*Problem*. Output an exact reproduction of the data.

*Given material*.

########

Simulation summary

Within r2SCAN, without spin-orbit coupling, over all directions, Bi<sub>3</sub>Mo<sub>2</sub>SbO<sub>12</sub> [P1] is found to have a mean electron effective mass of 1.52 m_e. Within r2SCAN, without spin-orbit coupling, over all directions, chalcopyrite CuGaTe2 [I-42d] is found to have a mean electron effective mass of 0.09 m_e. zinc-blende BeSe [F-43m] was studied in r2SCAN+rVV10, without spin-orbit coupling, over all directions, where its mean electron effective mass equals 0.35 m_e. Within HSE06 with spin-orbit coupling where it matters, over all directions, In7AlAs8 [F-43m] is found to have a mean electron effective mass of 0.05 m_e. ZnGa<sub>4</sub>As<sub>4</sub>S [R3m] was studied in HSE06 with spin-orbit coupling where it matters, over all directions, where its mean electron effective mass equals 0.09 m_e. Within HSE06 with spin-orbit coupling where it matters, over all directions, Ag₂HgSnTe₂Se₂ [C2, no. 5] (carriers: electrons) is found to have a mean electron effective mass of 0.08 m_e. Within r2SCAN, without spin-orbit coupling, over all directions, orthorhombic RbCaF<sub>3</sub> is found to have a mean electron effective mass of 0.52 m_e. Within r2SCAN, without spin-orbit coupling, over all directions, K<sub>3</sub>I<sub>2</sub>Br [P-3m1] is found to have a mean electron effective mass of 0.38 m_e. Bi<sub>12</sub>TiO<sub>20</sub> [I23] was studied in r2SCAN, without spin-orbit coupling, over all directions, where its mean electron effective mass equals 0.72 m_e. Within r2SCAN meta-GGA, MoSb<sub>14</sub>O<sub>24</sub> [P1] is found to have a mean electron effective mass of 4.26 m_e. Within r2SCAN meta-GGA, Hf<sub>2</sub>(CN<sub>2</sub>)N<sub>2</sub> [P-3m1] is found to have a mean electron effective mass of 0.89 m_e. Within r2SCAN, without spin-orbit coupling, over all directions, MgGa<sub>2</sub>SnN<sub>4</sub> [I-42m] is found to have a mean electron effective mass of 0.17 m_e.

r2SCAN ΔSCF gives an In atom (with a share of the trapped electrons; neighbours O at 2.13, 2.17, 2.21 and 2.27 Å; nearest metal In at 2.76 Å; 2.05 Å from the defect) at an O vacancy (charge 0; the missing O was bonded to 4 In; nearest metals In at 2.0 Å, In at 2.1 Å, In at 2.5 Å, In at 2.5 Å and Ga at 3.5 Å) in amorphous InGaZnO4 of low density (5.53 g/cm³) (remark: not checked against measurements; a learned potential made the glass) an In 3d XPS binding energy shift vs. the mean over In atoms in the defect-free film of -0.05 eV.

########

*Task output*.
Simulation summary

Within r2SCAN, without spin-orbit coupling, over all directions, Bi<sub>3</sub>Mo<sub>2</sub>SbO<sub>12</sub> [P1] is found to have a mean electron effective mass of 1.52 m_e. Within r2SCAN, without spin-orbit coupling, over all directions, chalcopyrite CuGaTe2 [I-42d] is found to have a mean electron effective mass of 0.09 m_e. zinc-blende BeSe [F-43m] was studied in r2SCAN+rVV10, without spin-orbit coupling, over all directions, where its mean electron effective mass equals 0.35 m_e. Within HSE06 with spin-orbit coupling where it matters, over all directions, In7AlAs8 [F-43m] is found to have a mean electron effective mass of 0.05 m_e. ZnGa<sub>4</sub>As<sub>4</sub>S [R3m] was studied in HSE06 with spin-orbit coupling where it matters, over all directions, where its mean electron effective mass equals 0.09 m_e. Within HSE06 with spin-orbit coupling where it matters, over all directions, Ag₂HgSnTe₂Se₂ [C2, no. 5] (carriers: electrons) is found to have a mean electron effective mass of 0.08 m_e. Within r2SCAN, without spin-orbit coupling, over all directions, orthorhombic RbCaF<sub>3</sub> is found to have a mean electron effective mass of 0.52 m_e. Within r2SCAN, without spin-orbit coupling, over all directions, K<sub>3</sub>I<sub>2</sub>Br [P-3m1] is found to have a mean electron effective mass of 0.38 m_e. Bi<sub>12</sub>TiO<sub>20</sub> [I23] was studied in r2SCAN, without spin-orbit coupling, over all directions, where its mean electron effective mass equals 0.72 m_e. Within r2SCAN meta-GGA, MoSb<sub>14</sub>O<sub>24</sub> [P1] is found to have a mean electron effective mass of 4.26 m_e. Within r2SCAN meta-GGA, Hf<sub>2</sub>(CN<sub>2</sub>)N<sub>2</sub> [P-3m1] is found to have a mean electron effective mass of 0.89 m_e. Within r2SCAN, without spin-orbit coupling, over all directions, MgGa<sub>2</sub>SnN<sub>4</sub> [I-42m] is found to have a mean electron effective mass of 0.17 m_e.

r2SCAN ΔSCF gives an In atom (with a share of the trapped electrons; neighbours O at 2.13, 2.17, 2.21 and 2.27 Å; nearest metal In at 2.76 Å; 2.05 Å from the defect) at an O vacancy (charge 0; the missing O was bonded to 4 In; nearest metals In at 2.0 Å, In at 2.1 Å, In at 2.5 Å, In at 2.5 Å and Ga at 3.5 Å) in amorphous InGaZnO4 of low density (5.53 g/cm³) (remark: not checked against measurements; a learned potential made the glass) an In 3d XPS binding energy shift vs. the mean over In atoms in the defect-free film of -0.05 eV.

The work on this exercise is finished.